## Problem details
Copy out all of the entries below without any change.

## Entries supplied
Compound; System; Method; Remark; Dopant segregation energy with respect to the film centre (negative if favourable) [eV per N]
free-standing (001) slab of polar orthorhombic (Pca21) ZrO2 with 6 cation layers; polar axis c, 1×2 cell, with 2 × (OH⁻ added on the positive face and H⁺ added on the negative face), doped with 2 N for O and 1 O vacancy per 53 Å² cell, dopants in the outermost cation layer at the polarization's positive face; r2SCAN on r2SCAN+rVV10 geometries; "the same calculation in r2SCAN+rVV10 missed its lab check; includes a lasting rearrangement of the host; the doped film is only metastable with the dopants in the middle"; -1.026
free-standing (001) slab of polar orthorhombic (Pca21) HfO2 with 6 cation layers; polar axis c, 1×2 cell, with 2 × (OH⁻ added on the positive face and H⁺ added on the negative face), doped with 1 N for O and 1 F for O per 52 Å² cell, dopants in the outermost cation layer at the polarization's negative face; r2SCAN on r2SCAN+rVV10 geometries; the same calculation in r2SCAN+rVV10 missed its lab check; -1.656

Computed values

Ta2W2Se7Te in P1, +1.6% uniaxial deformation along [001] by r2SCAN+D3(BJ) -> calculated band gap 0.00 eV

## Result of the task
Compound; System; Method; Remark; Dopant segregation energy with respect to the film centre (negative if favourable) [eV per N]
free-standing (001) slab of polar orthorhombic (Pca21) ZrO2 with 6 cation layers; polar axis c, 1×2 cell, with 2 × (OH⁻ added on the positive face and H⁺ added on the negative face), doped with 2 N for O and 1 O vacancy per 53 Å² cell, dopants in the outermost cation layer at the polarization's positive face; r2SCAN on r2SCAN+rVV10 geometries; "the same calculation in r2SCAN+rVV10 missed its lab check; includes a lasting rearrangement of the host; the doped film is only metastable with the dopants in the middle"; -1.026
free-standing (001) slab of polar orthorhombic (Pca21) HfO2 with 6 cation layers; polar axis c, 1×2 cell, with 2 × (OH⁻ added on the positive face and H⁺ added on the negative face), doped with 1 N for O and 1 F for O per 52 Å² cell, dopants in the outermost cation layer at the polarization's negative face; r2SCAN on r2SCAN+rVV10 geometries; the same calculation in r2SCAN+rVV10 missed its lab check; -1.656

Computed values

Ta2W2Se7Te in P1, +1.6% uniaxial deformation along [001] by r2SCAN+D3(BJ) -> calculated band gap 0.00 eV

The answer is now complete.